▸ **YOUR ASSIGNMENT**
Return verbatim all lines from the first one in the records to the line with "monolayer Sb2Te3 on", both ends kept.

Segment Open

Learned estimates of DFT results for real and hypothetical materials

Formula  Space group  System  Method  Remark  Result
monolayer Sb2Te3 on Cu3Au(111)  -  -  ML-r2SCAN+rVV10 with HSE06 band edges  this method failed a lab check  barrier height Φ_Bn -0.26 eV
amorphous ZrO₂ with a largely disordered Ca₃Nb metal gate  -  -  ML-r2SCAN  a learned potential made the glass  work of separation W_sep without relaxation 4.07 J/m2
SiO₂(101) [P4₁2₁2] with a hexagonal K₃P(0001) overlayer  -  -  ML-r2SCAN+rVV10 with HSE06 band edges  -  valence band offset (K₃P relative to SiO₂) 5.15 eV
HfN/O-terminated diamond(110) Schottky contact  -  -  ML-r2SCAN  -  interfacial energy γ -2.77 J/m2
amorphous 92.5SiO₂–7.5Ta₂O₅ (mol%)  -  -  ML-r2SCAN with HSE06's shift  a learned potential made the glass; this method failed a lab check  predicted Tauc band gap 5.77 eV
PbZr₀.₅Hf₀.₅O₃–KNb₀.₇₅Sb₀.₂₅O₃ heterointerface on La₀.₅Bi₀.₅LuO₃(001)  -  -  an ML model of a dielectric-dependent hybrid + SOC  this method failed a lab check  conduction band offset (KNb₀.₇₅Sb₀.₂₅O₃ relative to PbZr₀.₅Hf₀.₅O₃) -1.29 eV
TiNi on CdZnTe2(001)  -  -  ML-r2SCAN with HSE06 band edges  this method failed a lab check  barrier height Φ_Bn 0.65 eV
Cd(H₂SeO₄)₂(HSeO₄)₂  P2₁/c  -  ML-HSE06  -  predicted band gap 5.43 eV
CsK₂Np₃I₁₈  P1̄  -  ML-r2SCAN+U  -  enthalpy of formation -1.13 eV atom⁻¹
Pb(001) on Hf-ended SrHfO3(101) (orthorhombic perovskite structure)  -  -  ML-r2SCAN+rVV10  this method failed a lab check  interfacial work of separation 0.58 J/m2
NiTi(BO₃)₂  R3̄  -  ML-r2SCAN, quasi-harmonic to first order  -  average linear CTE at 300 K (r2SCAN) 6.6 ×10⁻⁶ K⁻¹
LiNb₃O₈  C2/c  temperature: 300 K  ML-r2SCAN  -  isotopically pure lattice thermal conductivity 2.71 W/mK
Ga₂SnTe₄  R3̄m  -  ML-r2SCAN+rVV10  -  bulk modulus B 27.4 GPa
InAs–In₀.₀₆₂₅Ga₀.₉₃₇₅As₀.₁₂₅Sb₀.₈₇₅ heterointerface on AlSb(001)  -  -  ML-HSE06 + SOC  this method failed a lab check  valence band offset (InAs relative to In₀.₀₆₂₅Ga₀.₉₃₇₅As₀.₁₂₅Sb₀.₈₇₅) -0.52 eV
amorphous SiO₂/HfO₂ with a dipole layer of Ac oxide  -  -  ML-r2SCAN  a learned potential made the glass; this method failed a lab check; the HfO2 is largely crystalline  ΔVt -0.599 V
TiRuSi  P3m1  -  ML-r2SCAN  -  bare plasma frequency ω_pl 2.03 eV
Sb(0001) on top of SnO2-ended BaSnO₃(001) (cubic perovskite structure)  -  -  ML-r2SCAN+rVV10  this method failed a lab check  interfacial work of separation 0.65 J/m2
CdHfN2  C2  temperature: 300  ML-r2SCAN  -  isotopically pure average lattice thermal conductivity at 300 K (r2SCAN, BTE) 10.6 W/mK
Ag3Au7Zn2  P2/m  -  ML-r2SCAN  -  rigidity modulus 23.9 GPa
Fm-3m KBr(110) on Pmc21 InGaN2(100) [wurtzite (11-20)]  -  -  ML-r2SCAN+rVV10 with HSE06 band edges  -  valence band offset (KBr relative to InGaN₂) -2.12 eV
Y₃IrPdAl₂Sn₂  Amm2  -  ML-r2SCAN  -  bare plasma frequency ω_pl 3.16 eV
Hf₂CeO₆  P4₂/mnm  -  ML-r2SCAN  -  high-frequency dielectric constant ε_∞ 4.93
cubic Ta₃Al₂C(100) on tetragonal ZnF₂(110)  -  -  ML-r2SCAN+rVV10 with HSE06 band edges  this method failed a lab check  barrier height Φ_Bn 1.01 eV
Fe₅Pt₃C  P4/mmm  -  ML-r2SCAN  -  enthalpy of formation -0.12 eV atom⁻¹
RbDyO₂  R3̄m  Oᵢ, at the chemical potential limit most favorable to the defect  ML-r2SCAN+rVV10 with HSE06 band edges  further charges may be stable  defect formation energy E^f for a mid-gap Fermi level 2.17 eV
Zn₅Ga₈Co₁₀As₁₂Au₅  Pm  (210) facet  ML-r2SCAN  -  specific surface energy 0.94 J/m2
Ba₂C₁₂HF  P6̄m2  -  ML-PBEsol  -  intrinsic resistivity at 300 K 8.6 uOhm cm
Ag₈TiSe₆  Pmn2₁  -  ML-rev-vdW-DF2  -  enthalpy of formation -0.25 eV atom⁻¹
Re  Pm-3n  dilute Pt solute  ML-r2SCAN  -  dissolution energy from the elemental solute -0.57 eV
Ga₃Ni₂SnGe₂Ru₄  Cm  (203̄) facet  ML-r2SCAN+rVV10  -  work function Φ 4.76 eV
BiNbO₄  Pnna  Zr_Nb  an ML model of the study of a defect (r2SCAN, against HSE06's band edges)  further charges may be stable  ΔH_f of the defect at E_F = E_VBM + E_g/2 in its most favorable growth limit -0.23 eV
Ag₄ZnP₁₂  P2₁  (101̄) facet  ML-r2SCAN  -  r²SCAN adsorption energy of Cl -0.82 eV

Output of a DFT surrogate for materials that may not exist (not first-principles results):

We ran ML-r²SCAN+rVV10 on the (100) surface of Ba3ZnCu2SnTe8 (space group P-1) and found that its specific surface energy is 0.40 J m-2.
When Im-3m V(110) on Pa-3 PdAs2(100) is calculated with ML-r²SCAN+rVV10 (remark: this method failed a lab check), the work of separation per unit area is 3.47 J m-2.
When Hf4CN3 (space group P2/c) is calculated with ML-r²SCAN, the shear modulus μ is 187 GPa.
We ran ML-r²SCAN+U on LaRhWO6 (space group C2/m) (remark: without LO-TO splitting) and found that its ω_max(Γ) is 823 cm-1.
When ZrCrCo4 (space group F-43m) is calculated with ML-r²SCAN, the plasma frequency ω_p is 3.35 eV.
We ran ML-r²SCAN on AlSiNSeF2(001) surface (space group Cc) and found that its VBM depth below vacuum is 6.97 eV.
When TaRu on amorphous Al2O3 is calculated with ML-r²SCAN (remark: a learned potential made the glass), the unrelaxed work of separation is 2.56 J m-2.
When Zr17SnC3N16 (space group Pmma) is calculated with ML-r²SCAN, the predicted band gap E_g is 0.00 eV.
When 1L ZrNCl in contact with Ta2Se is calculated with ML-r²SCAN+rVV10, the unrelaxed work of separation W_sep is 0.31 J m-2.
When a neutral Rh vacancy defect in TaRhPd (space group I4mm) (Rh-rich) is calculated with ML-r²SCAN, the formation enthalpy is 2.40 eV.
We ran ML-r²SCAN on the YSb–Ge(110) interface and found that its interfacial energy per unit area (γ_int) is 0.60 J m-2.
We ran ML-r²SCAN on Zn3Fe8Ni3 (space group C2/m) and found that its shear modulus μ is 56 GPa.
We ran ML-r²SCAN on the (001) surface of MnFe6Al5 (space group Cmmm) and found that its NH3 adsorption energy (r2SCAN) is -0.94 eV.
When amorphous La57Hf39Al4 oxide is calculated with ML-r²SCAN+rVV10 (remark: a learned potential made the glass), the ΔE_f is -3.74 eV atom⁻¹.
We ran ML-r²SCAN on Mn15Co4Ga (space group P4/mmm) and found that its compression modulus is 103 GPa.
When C15H12ClNO2 (space group C2) is calculated with ML-r²SCAN+rVV10, the CBM effective mass is 6.8 m_e.
When Sc2NpO6 (space group P321) is calculated with ML-r²SCAN, the r2SCAN electronic dielectric constant is 5.07.
We ran ML-r²SCAN+U, with HSE06's ε∞ on Mg4Mn2O7 (space group P2) and found that its total (electronic + ionic) dielectric constant is 11.4.
We ran ML-r²SCAN on the (10-10) surface of TiScPb (space group P-62m) and found that its sulfur adsorption energy calculated with the r²SCAN functional is -3.83 eV.
We ran ML-r²SCAN on Ge at infinite dilution in fcc rhodium metal and found that its enthalpy of solution from the pure element is -0.80 eV.
We ran ML-r²SCAN on Gd24YGa7O48 (space group Cm) and found that its r2SCAN electronic dielectric constant is 3.96.
When NaLuZnS3 (space group Cmcm) is calculated with ML-r²SCAN+rVV10, the effective mass of a hole (m*_h) is 0.90 m_e.
When AgTa0.75Nb0.25O3/LaScO3 on SrTiO3(001) is calculated with an ML model of a dielectric-dependent hybrid + spin-orbit coupling (remark: this method failed a lab check), the conduction band offset of LaScO3 with respect to AgTa0.75Nb0.25O3 is 2.69 eV.
When Ag3NiNbO5 (space group P21) is calculated with ML-r²SCAN+U, the shear modulus μ is 29.3 GPa.
When Ni3Sn7 (space group Im-3m) is calculated with ML-LDA, the predicted band gap E_g is 0.00 eV.
When P4/mmm MnIr(110) on F-43m GaP(111)B is calculated with ML-r²SCAN+rVV10 (remark: this method failed a lab check), the work of separation per unit area is 3.16 J m-2.
When a-Lu-La-Y-Hf-O (cation ratio Lu:La:Y:Hf = 44:26:22:8) is calculated with ML-r²SCAN+rVV10 (remark: a learned potential made the glass), the volumetric mass density is 7.49 g/cm^3.
When the LaGe–InGaAs2(001) interface is calculated with ML-r²SCAN with HSE06 band edges (remark: this method failed a lab check), the electron Schottky barrier is -0.39 eV.
When Fm-3m BaF2(111) on I4/mmm Th2N2Te(103) is calculated with ML-r²SCAN+rVV10 (remark: this method failed a lab check), the work of separation per unit area is 0.83 J m-2.
When a H interstitial defect in Sr2GaNbO6 (space group I4/m) (growth conditions most conducive to defect formation) is calculated with ML-r²SCAN with HSE06 band edges (remark: further charges may be stable), the energy of defect formation with the Fermi level at the gap centre is 1.09 eV.
We ran ML-r²SCAN+rVV10 on the Re(0001)/rock salt-structured KCl(001) interface (remark: this method failed a lab check) and found that its interface separation energy is 0.43 J m-2.
When Ir and Mn on each other's sites in Ca2MnIr3Ge4 (space group P-4m2) (charge: 0) is calculated with ML-r²SCAN, the ΔE for site exchange of a nearby atom pair is -0.10 eV.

# Values estimated by a neural network for materials that may not exist

At the ML-r2SCAN with HSE06 band edges level, Pt2Ge on c-BN (001) (remark: this method failed a lab check) shows a barrier height ΦBn of 3.34 eV.
At the ML-r2SCAN with HSE06 band edges level, Sc3Si5 on Ga2AsP (001) (remark: this method failed a lab check) shows a barrier height ΦBn of 0.79 eV.
According to ML-r2SCAN with HSE06 band edges, YCo3 on Si (110), with interfacial B (remark: this method failed a lab check) has a barrier height ΦBn of 0.47 eV.
According to ML-r2SCAN with HSE06 band edges, Pt2Te3 on AlGaN2 (0001) (remark: this method failed a lab check) has a barrier height ΦBn of 1.11 eV.
At the ML-r2SCAN with HSE06 band edges level, VPt on BeTe (001) (remark: this method failed a lab check) shows a barrier height ΦBn of 2.10 eV.
According to ML-r2SCAN with HSE06 band edges, Ti2Pd3 on CdTe (001) (remark: this method failed a lab check) has a barrier height ΦBn of 0.41 eV.
At the ML-r2SCAN with HSE06 band edges level, ScZn on ZnO(0001) (remark: this method failed a lab check) shows a barrier height ΦBn of -0.54 eV.
At the ML-r2SCAN with HSE06 band edges level, Ta2AlC on Ga2AsSb(001) (remark: this method failed a lab check) shows a barrier height ΦBn of -0.04 eV.
According to ML-r2SCAN with HSE06 band edges, NbO on N-terminated diamond (100) (remark: this method failed a lab check) has a barrier height ΦBn of 3.61 eV.
According to ML-r2SCAN with HSE06 band edges, LaNi3 on InAs (100) (remark: this method failed a lab check) has a barrier height ΦBn of -0.73 eV.
At the ML-r2SCAN with HSE06 band edges level, HfW2 on diamond (110) (remark: this method failed a lab check) shows a barrier height ΦBn of 4.30 eV.
At the ML-r2SCAN with HSE06 band edges level, Pd5In3 on Ge(001) (remark: this method failed a lab check) shows a barrier height ΦBn of 0.62 eV.
At the ML-r2SCAN with HSE06 band edges level, NbSn2 on 6H-SiC (0001) (remark: this method failed a lab check) shows a barrier height ΦBn of 0.69 eV.
According to ML-r2SCAN with HSE06 band edges, VP on CdS (0001) (remark: this method failed a lab check) has a barrier height ΦBn of 0.23 eV.
At the ML-r2SCAN with HSE06 band edges level, GdSi2 on InP(001) (remark: this method failed a lab check; 4f levels left out) shows a barrier height ΦBn of 0.23 eV.
At the ML-r2SCAN with HSE06 band edges level, Cr2AlC on 4H-SiC (0001) (remark: this method failed a lab check) shows a barrier height ΦBn of 1.17 eV.
At the ML-r2SCAN with HSE06 band edges level, ZrIr3 on 3C-SiC (110) (remark: this method failed a lab check) shows a barrier height ΦBn of 0.65 eV.
At the ML-r2SCAN with HSE06 band edges level, Li on GaN (0001) (remark: this method failed a lab check) shows a barrier height ΦBn of 0.40 eV.
According to ML-r2SCAN with HSE06 band edges, ScNi2 on α-Ga2O3 (0001) (remark: this method failed a lab check) has a barrier height ΦBn of 0.04 eV.
According to ML-r2SCAN with HSE06 band edges, FeB4 on ZnO (0001) (remark: this method failed a lab check) has a barrier height ΦBn of -0.60 eV.
According to ML-r2SCAN with HSE06 band edges, MnSi on AlN (0001) (remark: this method failed a lab check) has a barrier height ΦBn of 2.29 eV.
At the ML-r2SCAN with HSE06 band edges level, TiPdGe on ZnSe (001) (remark: this method failed a lab check) shows a barrier height ΦBn of 1.02 eV.
According to ML-r2SCAN with HSE06 band edges, Ir2P on Ge (100) (remark: this method failed a lab check) has a barrier height ΦBn of 0.56 eV.
According to ML-r2SCAN with HSE06 band edges, CrB on c-BN (001) (remark: this method failed a lab check) has a barrier height ΦBn of 3.08 eV.
According to ML-r2SCAN with HSE06 band edges, Pt3Si on diamond (110) (remark: this method failed a lab check) has a barrier height ΦBn of 4.28 eV.
According to ML-r2SCAN with HSE06 band edges, PtSn on ZnO(000-1) (remark: this method failed a lab check) has a barrier height ΦBn of 0.37 eV.
At the ML-r2SCAN with HSE06 band edges level, ScB2 on 3C-SiC(110) (remark: this method failed a lab check) shows a barrier height ΦBn of 0.65 eV.
At the ML-r2SCAN with HSE06 band edges level, ZrZn2 on AlN (000-1) (remark: this method failed a lab check) shows a barrier height ΦBn of 2.80 eV.
At the ML-r2SCAN with HSE06 band edges level, Re on AlGaN2 (000-1) (remark: this method failed a lab check) shows a barrier height ΦBn of 1.66 eV.
At the ML-r2SCAN with HSE06 band edges level, VPd3 on CdSe (0001) (remark: this method failed a lab check) shows a barrier height ΦBn of -0.18 eV.
According to ML-r2SCAN with HSE06 band edges, VSi2 on ZnO (000-1) (remark: this method failed a lab check) has a barrier height ΦBn of -0.07 eV.
According to ML-r2SCAN with HSE06 band edges, SrSi on β-Ga2O3 (001) (remark: this method failed a lab check) has a barrier height ΦBn of -0.16 eV.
At the ML-r2SCAN with hybrid band edges level, amorphous Si0.6Ho0.4O1.8 on InP (remark: a learned potential made the glass; this method failed a lab check; 4f levels left out) shows an electron tunneling barrier of 3.52 eV.
At the ML-r2SCAN+rVV10 with HSE06 band edges level, the indium phosphide (110) (F-43m)/Cu2CdSnTe4 (103) (I-42m) heterojunction shows a VBO (InP − Cu2CdSnTe4) of -0.62 eV.
According to ML-r2SCAN+rVV10 with HSE06 band edges, the barium telluride (100) (Fm-3m)/Sr3GeO (010) (Pnma) heterojunction has a VBO (BaTe − Sr3GeO) of -2.14 eV.
According to ML-r2SCAN, Ag3HS2O8 in C2/c has a K0 of 49.5 GPa.
At the ML-r2SCAN+U level, a neutral Ti vacancy (VTi) in Ca14Ti13Se39H4 in Pm (under titanium-rich conditions) shows a ΔEf of 2.13 eV.
At the ML-r2SCAN with HSE06's shift level, amorphous Bi40Ga5Se36Te19 (remark: a learned potential made the glass; this method failed a lab check) shows an estimated optical band gap Eg from the Tauc plot of 1.06 eV.
At the ML-r2SCAN level, Nb2ZrSi2 in Immm shows an estimated band gap of 0.00 eV.
At the ML-r2SCAN+U+rVV10 and HSE06 level, Rh2Te2O7F2 in P-1 shows an εs of 11.6.
At the ML-r2SCANh level, CdK2SiTe2Se2 in Fmm2 (remark: without LO-TO splitting) shows a highest-frequency Γ mode without LO–TO splitting of 396 cm^-1.
At the ML-r2SCAN level, YGe2 in Cmcm shows an average linear thermal expansion coefficient at 300 K of 14.5 ppm/K.
According to ML-r2SCAN, the (101) facet of Fe8GaAl4HSi6BaO26Cl in P1 has a γ_surf of 0.91 J m-2.
At the ML-HSE06+D3 level, InCsBr3 in P2_1/c shows an E_form of -1.34 eV atom⁻¹.
At the ML-r2SCAN with HSE06 band edges level, a N substitutional on O (NO) in dicalcium silicate in P2_1/c (growth conditions most conducive to defect formation) (remark: further charges may be stable) shows a formation energy with the Fermi level at midgap of 1.37 eV.
According to ML-r2SCAN, the (221) facet of L12 SnMg3 has an electron work function of 3.73 eV.
At the ML-r2SCAN+rVV10 with HSE06 band edges level, yttrium fluoride (111) covered by iridium (111) shows an n-type barrier height of 4.87 eV.
According to ML-r2SCAN+U and HSE06, MoU3Sr3O15 in P1 has a high-frequency dielectric constant of 3.81.
At the ML-r2SCAN+rVV10 level, the (001) surface of Y2CrZnAs2O2 in P-4m2 shows an electron work function of 4.51 eV.
At the ML-r2SCAN level, Hf3Sc4O12 in P1 (remark: without LO-TO splitting) shows a highest-frequency Γ mode without LO–TO splitting of 739 cm^-1.
At the ML-r2SCAN level, Cu5Pt6Mn in Cmmm shows an E_form of -0.26 eV atom⁻¹.
According to ML-r2SCAN with HSE06 band edges, a Cr substitutional on Li (Cr_Li) in AlCoVLi in F-43m (remark: further charges may be stable) has an acceptor ionization energy (0/-1) of 0.69 eV.
According to ML-r2SCAN+rVV10, the (0001) facet of Ir3Al3Sc2Ba3 in R-3m has an electron work function of 2.45 eV.
According to ML-r2SCAN, ZnPtCe in I4 (remark: without LO-TO splitting) has a highest-frequency Γ mode without LO–TO splitting of 178 cm^-1.
At the ML-r2SCAN level, CdSiPoC in I2_12_12_1 (300 K) shows a phonon thermal conductivity of the isotopically pure crystal of 4.2 W/m-K.
According to ML-r2SCAN+rVV10 with HSE06 band edges, Fm-3m Al(110) on R-3m Bi2Se3(0001) (remark: this method failed a lab check) has an n-type barrier height of -0.89 eV.
At the ML-r2SCAN level, melt-quenched amorphous silicon germanium hafnium phosphorus oxide (Ge/(Si+Ge+Hf+P) = 0.21, Hf/(Si+Ge+Hf+P) = 0.12, P/(Si+Ge+Hf+P) = 0.11) (remark: a learned potential made the glass) shows a static dielectric constant ε0 of 5.15.
According to ML-r2SCAN with HSE06 band edges, Hf2Pd/cadmium telluride (110) (remark: this method failed a lab check) has an n-type barrier height of -0.08 eV.
According to ML-r2SCANh, Ga7Cu8SbO16 in C2/m has an estimated band gap of 2.08 eV.
According to ML-r2SCAN+rVV10, the Nb2PdTe6 bilayer (remark: this method failed a lab check) has a reversible work of separation per unit interface area of 0.360 J m-2.
At the ML-r2SCAN+U and HSE06 level, MnHgF6 in P1 shows a high-frequency dielectric constant of 2.90.
According to ML-r2SCAN, Rh3Ca2Si4 in Cmcm has a K0 of 131 GPa.
At the ML-r2SCAN level, scandium antimonide/CdZnTe2 (001) shows an areal energy density of the interface of 0.05 J m-2.
According to ML-r2SCAN with HSE06 band edges, rhodium ditelluride/silicon (110) (remark: this method failed a lab check) has an n-type barrier height of 0.57 eV.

Segment Closed

▸ **REPLY**
Learned estimates of DFT results for real and hypothetical materials

Formula  Space group  System  Method  Remark  Result
monolayer Sb2Te3 on Cu3Au(111)  -  -  ML-r2SCAN+rVV10 with HSE06 band edges  this method failed a lab check  barrier height Φ_Bn -0.26 eV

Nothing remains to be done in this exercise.